**ASSIGNED TASK:** Give again, word for word, every line below from the one that has "energy 0.00 eV |" through the one that has "length 3.20 Å |", both included, and no others.

**EXTRACTED ENTRIES:**
•••••
Calculated properties

| crystal | space group | system | functional | remark | E_form [eV] |
|---|---|---|---|---|---|
| cubic PtFeSc₂ | Fm3̄m, no. 225 | neutral Pt-on-Fe antisite defect, 32-atom supercell, referenced to the pure elements | PBEsol | doubtful | -2.07 |
| tetragonal Ga₄ZnCu₃Ca₂ | P4̄m2, no. 115 | neutral Ga-on-Cu antisite defect (4-fold site), 30-atom supercell, referenced to the pure elements | PET-MAD-S 1.6 (machine-learned potential) | - | -0.44 |
| tetragonal Cs₂BrClF₂ | I4mm, no. 107 | neutral Cs vacancy (site 1 of 2), 30-atom supercell, referenced to the pure elements | AM05 | doubtful: it includes the strain energy of another functional's geometry | 5.19 |
| trigonal ordered InTe₀.₃₇₅Se₀.₅S₀.₁₂₅ | P3m1, no. 156 | neutral Se vacancy (site 4 of 4), 48-atom supercell, referenced to the pure elements | r2SCAN+rVV10+SOC | doubtful: it includes the strain energy of another functional's geometry | 2.84 |
| hexagonal PbTa₃S₆ | P6₃/mcm, no. 193 | neutral Pb-on-S antisite defect, 40-atom supercell, referenced to the pure elements | SOGGA | doubtful: it includes the strain energy of another functional's geometry | 3.45 |
| hexagonal dipotassium diselenide | P6̄2m, no. 189 | neutral native K interstitial, 36-atom supercell, K-rich conditions | PBEsol | - | -0.67 |
| SiGe | Imm2 | neutral Ge vacancy (next to 2 Ge and 2 Si), 32-atom cell, Ge-rich | SevenNet-0 (machine-learned potential) | - | 1.75 |
| monoclinic Zn₄Ag₈Ca | C2/m, no. 12 | neutral Zn vacancy, 26-atom supercell, referenced to the pure elements | HSE06 | doubtful: it includes the strain energy of another functional's geometry | 0.82 |
| tetragonal Sc₂Ca₂Sb₂P | I4/mmm, no. 139 | neutral Ca vacancy, 35-atom supercell, referenced to the pure elements | LDA | doubtful: it includes the strain energy of another functional's geometry | 1.77 |
| Ti2VGe2 | P4/mbm | neutral Ge-on-V antisite, 30-atom cell, from the pure elements | HSE06 | doubtful: it includes the strain energy of another functional's geometry | 1.81 |
| orthorhombic SnZnNbTi | Pmmm, no. 47 | neutral Sn-on-Ti antisite defect, 32-atom supercell, referenced to the pure elements | BEEF-vdW | doubtful: it includes the strain energy of another functional's geometry | 1.77 |
| tetragonal SnGdO | P4/nmm, no. 129 | neutral O vacancy, 24-atom supercell, referenced to the pure elements | PBEsol | - | 5.77 |
| Y4Bi3 | I-43d | neutral Y vacancy, 28-atom cell, Y-rich | r2SCAN | - | 0.74 |
| Sc4SnN2S | P-6m2 | neutral N-on-S antisite, 32-atom cell, from the pure elements | BEEF-vdW | doubtful: it includes the strain energy of another functional's geometry | 1.41 |
| Cd2Zn5S6Se | R3m | neutral Cd-on-Zn antisite (site 1 of 5), 42-atom cell, from the pure elements | TM | doubtful: it includes the strain energy of another functional's geometry | 0.29 |
| orthorhombic Ti₂HfN₄ | Cmcm, no. 63 | neutral N vacancy (next to 4 Ti), 42-atom supercell, referenced to the pure elements | PET-OMat-S (machine-learned potential) | - | 1.95 |
| rhombohedral Sn₆AuPd₈ | R3̄, no. 148 | neutral Pd vacancy (8-fold site), 30-atom supercell, referenced to the pure elements | r2SCAN+SOC | doubtful: it includes the strain energy of another functional's geometry | 0.98 |
| Na2Ga2O2SSe | Pm | neutral Se vacancy, 32-atom cell, from the pure elements | HSE06 | - | 2.78 |
| orthorhombic ordered Hf₀.₅Ti₀.₅NiSi | Pmn2₁, no. 31 | neutral Hf vacancy, 24-atom supercell, referenced to the pure elements | r2SCAN | - | 4.08 |
| tetragonal BiSr₈Sb₅ | I4̄, no. 82 | neutral Sb vacancy (site 2 of 2), 28-atom supercell, referenced to the pure elements | r2SCAN | - | 0.69 |
| MgZn5SSe5 | Pm | neutral Zn vacancy (site 1 of 5), 24-atom cell, from the pure elements | r2SCAN | doubtful: it includes the strain energy of another functional's geometry | 3.76 |
| tetragonal CuIrMg₄ | P4/mmm, no. 123 | neutral Mg-on-Cu antisite defect, 24-atom supercell, referenced to the pure elements | optPBE-vdW | - | 0.69 |
| trigonal B₆P₂AsSb₃ | P3m1, no. 156 | neutral Sb vacancy (site 1 of 3), 48-atom supercell, referenced to the pure elements | PET-OMat-S (machine-learned potential) | - | 4.50 |
| monoclinic ordered MoSe₁.₅Te₀.₅ | Pm, no. 6 | neutral Mo vacancy (next to 2 Mo, 5 Se and 1 Te), 24-atom supercell, referenced to the pure elements | r2SCAN | doubtful: it includes the strain energy of another functional's geometry | 2.88 |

First-principles data

| crystal | space group | theory | remark | result |
|---|---|---|---|---|
| IrPt5Ti6 | C2/m, No. 12 | r2SCAN | - | maximum ρλ over the transport axes 14.9 ×10⁻¹⁶ Ω m² |
| Ba6Si2Bi | Immm | r2SCAN | - | density of states at the Fermi energy 0.27 per eV per atom |
| RbVF3 | Pm-3m | r2SCAN+U | - | 4p-projected electron count per Rb site in the occupied bands 6.0; barycentre of the filled part of the Rb 4p band referenced to the valence band edge E_v -11.25 eV; 3d-projected electron count per V site in the occupied bands 3.4; barycentre of the filled part of the V 3d band referenced to the valence band edge E_v -0.78 eV; 2p-projected electron count per F site in the occupied bands 5.7; barycentre of the filled part of the F 2p band referenced to the valence band edge E_v -5.92 eV |
| Ag2Fr2Te4Zr | C222, No. 21 | HSE06 | - | calculated minimum direct energy gap 2.35 eV; calculated SOC-corrected band gap 2.02 eV; calculated direct band gap with SOC 2.32 eV |
| Al2AuSr | Cmcm, No. 63 | r2SCAN | - | reflection dip wavelength λ_dip 500 nm; reflectance at the dip 48 % |
| Ga3InMg2 | C2/c, No. 15 | r2SCAN | - | maximum ρλ over the transport axes 11.0 ×10⁻¹⁶ Ω m² |
| BaBiLaO6Sr | P-1, No. 2 | r2SCAN | - | electron band mass 0.61 m_0 |
| guanine (C5H5N5O) | - | HSE06 | - | calculated band-gap energy 3.92 eV |
| N4NpSm3 | P2/c, No. 13 | r2SCAN | - | atomic volume 15.8 Å³/atom |
| Ca2Mg3Ga2 | C2/m | r2SCAN | metallic, and in good metals electrons carry most of the heat | K/μ 1.66; longitudinal sound velocity 5.04 km/s; shear wave velocity 2.91 km/s; average sound speed v_avg 3.23 km/s; Debye temperature (Θ_D) 332 K; glass limit of κ_lat 0.72 W m⁻¹ K⁻¹ |
| YSc2Ir9 | R-3m | r2SCAN | - | average net Bader charge per Y atom 1.85 e; average net Bader charge per Sc atom 1.71 e; average net Bader charge per Ir atom -0.59 e |
| Al2GaO12P3 | C2, No. 5 | r2SCAN | - | elastic stiffness constant C46 8.7 GPa |
| BaC2CsO6 | C2/c, No. 15 | r2SCAN | - | 2p-projected electron count per O site in the occupied bands 4.8; E_F-referenced center of mass of the occupied O 2p partial DOS -3.14 eV |
| Br8Cs6Sr | R-3, No. 148 | r2SCAN+rVV10 | - | splitting of the top two valence bands 0.00 eV |
| Cu4La3Mg4 | Immm, No. 71 | r2SCAN | - | interband part of Im ε(ω) at a photon energy of 0.5 eV 91; interband part of Im ε(ω) at a photon energy of 0.75 eV 58; interband part of Im ε(ω) at a photon energy of 1 eV 42; interband part of Im ε(ω) at a photon energy of 1.25 eV 33; interband part of Im ε(ω) at a photon energy of 1.5 eV 24; interband part of Im ε(ω) at a photon energy of 2 eV 17 |
| K2MgPa2Se6 | C2/m, No. 12 | r2SCAN+rVV10 | - | electric field gradient V_zz at K -1.42 ×10²¹ V/m²; EFG asymmetry parameter η at the K site 0.04; magnitude of the K quadrupole coupling constant 2.08 MHz; highest ν_NQR(K) 1.04 MHz; electric field gradient V_zz at Mg -0.37 ×10²¹ V/m²; EFG asymmetry parameter η at the Mg site 0.18 |
| Ba12Pd5Pt | C2/m, No. 12 | r2SCAN+rVV10 | - | density of states at the Fermi level with spin-orbit coupling 0.45 per eV per atom |
| Y2Ta2C3 | C2/m | r2SCAN | - | Re ε_r at 633 nm wavelength 6.1; imaginary permittivity ε″ at 633 nm 14 |
| In5MgSc2 | Amm2, No. 38 | r2SCAN | - | interband part of Im ε(ω) at a photon energy of 0.5 eV 57; interband part of Im ε(ω) at a photon energy of 0.75 eV 60; interband part of Im ε(ω) at a photon energy of 1 eV 60; interband part of Im ε(ω) at a photon energy of 1.25 eV 47; interband part of Im ε(ω) at a photon energy of 1.5 eV 35; interband part of Im ε(ω) at a photon energy of 2 eV 27 |
| NpS3 | P21/m | r2SCAN+rVV10 | - | formation energy per atom -1.42 eV atom⁻¹ |
| BiO4Sc | Cmmm, No. 65 | r2SCAN | - | splitting of the top two valence bands 0.51 eV |
| La3Cu2Al4 | C2/m | r2SCAN | - | calculated band-gap energy 0.00 eV |
| Cl2I4K2Tc | C2/m, No. 12 | r2SCAN+rVV10 | - | shortest Tc–Cl bond length 2.36 Å; shortest Tc–I bond length 2.74 Å; shortest K–Cl bond length 3.20 Å |
| GeNa3S3 | P2_1/c, No. 14 | r2SCAN | - | 4s-projected electron count per Ge site in the occupied bands 1.2; barycentre of the filled part of the Ge 4s band referenced to the valence band edge E_v -9.39 eV; 4p-projected electron count per Ge site in the occupied bands 2.4; 3p-projected electron count per S site in the occupied bands 5.0; barycentre of the filled part of the S 3p band referenced to the valence band edge E_v -1.81 eV |
| CoHf2N4Sr | Cmcm, No. 63 | r2SCAN shifted to the HSE06 gap | - | real part of the refractive index for E ∥ a at 589 nm 3.30; n_b(589 nm) 3.00; refractive index along the c axis at 589 nm 3.19 |
| Cu3Pt3Te8 | R-3m, No. 166 | r2SCAN+rVV10 | - | mean Cu Bader volume 15.8 Å^3; mean Pt Bader volume 20.4 Å^3; mean Te Bader volume 29.1 Å^3 |
| Sr2GeO4 | P21/c | r2SCAN | - | electric field gradient V_zz at Ge 3.64 ×10²¹ V/m²; EFG asymmetry parameter η at the Ge site 0.60; magnitude of the Ge quadrupole coupling constant 17.3 MHz; highest ν_NQR(Ge) 2.79 MHz |
| C8H5NO5 | P2_1/c, No. 14 | r2SCAN+rVV10 | - | average net Bader charge per C atom 0.43 e; average net Bader charge per H atom 0.13 e; average net Bader charge per O atom -0.88 e; average net Bader charge per N atom 0.35 e |
| quadruple perovskite YCu3Fe4O12 | Im-3 | HSE06 | - | magnitude of the largest Fe magnetic moment within atomic spheres 3.97 Bohr magnetons |
| Cu7Ga3La2 | P2/m, No. 10 | r2SCAN | - | elastic stiffness constant C11 155 GPa; elastic stiffness constant C12 80.1 GPa; elastic stiffness constant C13 71.1 GPa; elastic stiffness constant C22 179 GPa; elastic stiffness constant C23 69.6 GPa; elastic stiffness constant C33 162 GPa |
| N8Nb3Sc3Ti | R-3m, No. 166 | r2SCAN | - | average interband ε₂ between 800 and 2500 nm 9.1 |
| Cl6NbRb2 | I4/mmm, No. 139 | r2SCAN+rVV10 | - | band gap pressure coefficient -44.8 meV/GPa; calculated dE_g/d ln V 0.84 eV; calculated derivative of the smallest direct gap with respect to ln V 0.84 eV; logarithmic volume derivative of the magnetic moment 0.08; bulk modulus (K) 18.7 GPa |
•••••
**REPLY TO THE EXERCISE:**
| La3Cu2Al4 | C2/m | r2SCAN | - | calculated band-gap energy 0.00 eV |
| Cl2I4K2Tc | C2/m, No. 12 | r2SCAN+rVV10 | - | shortest Tc–Cl bond length 2.36 Å; shortest Tc–I bond length 2.74 Å; shortest K–Cl bond length 3.20 Å |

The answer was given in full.